## [Aim of the exercise]
Produce an exact copy of the first line of the data below and each line after it, please, up to and including the one with "Br$_2$H$_2$K$_2$Sr & P4/mmm, No.".

------ Supplied records ------

compound & space group & system & functional & calculated direct band gap [eV] & experiment \\
\hline
I$_3$InTl$_2$ & Cmmm, No. 65 & pressure: 3 GPa & PW91 & 1.004 & - \\
ordered In$_{0.5}$Al$_{0.5}$As$_{0.5}$Sb$_{0.25}$P$_{0.25}$ & Pm, No. 6 & - & GW (G0W0 from PBEsol) & 0.818 & - \\
AlInN2 & P-4m2 & - & PBE0 & 2.808 & Al0.5In0.5N (alloy, wurtzite, P63mc): optical gap 2.56 eV (film, sputtered on sapphire, degenerate n-type 10^20-10^21 cm-3, Burstein-Moss shifted) \\
Br$_2$H$_2$K$_2$Sr & P4/mmm, No. 123 & - & r²SCAN+D3(BJ) & 3.409 & - \\
InS (indium monosulfide) & - & nanosheet, lattice parameters set to InSe values & r²SCAN & 1.612 & - \\
ordered Al$_{0.25}$Ga$_{0.75}$Te$_{0.375}$Se$_{0.375}$S$_{0.25}$ & Pm, No. 6 & pressure: 6 GPa & HSE06@PBE & 1.167 & - \\
Hf$_2$S$_2$Se$_4$Zr & - & nanosheet, uniaxial ΔL/L$_0$ = +1.5% along the in-plane direction orthogonal to a shortest lattice vector & GGA-PBEsol & 1.264 & - \\
ordered Ta$_{0.5}$Nb$_{0.5}$VO$_5$ & Pm, No. 6 & pressure: 5 GPa & HSE03 & 2.872 & - \\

------

## [Answer to the problem]
compound & space group & system & functional & calculated direct band gap [eV] & experiment \\
\hline
I$_3$InTl$_2$ & Cmmm, No. 65 & pressure: 3 GPa & PW91 & 1.004 & - \\
ordered In$_{0.5}$Al$_{0.5}$As$_{0.5}$Sb$_{0.25}$P$_{0.25}$ & Pm, No. 6 & - & GW (G0W0 from PBEsol) & 0.818 & - \\
AlInN2 & P-4m2 & - & PBE0 & 2.808 & Al0.5In0.5N (alloy, wurtzite, P63mc): optical gap 2.56 eV (film, sputtered on sapphire, degenerate n-type 10^20-10^21 cm-3, Burstein-Moss shifted) \\
Br$_2$H$_2$K$_2$Sr & P4/mmm, No. 123 & - & r²SCAN+D3(BJ) & 3.409 & - \\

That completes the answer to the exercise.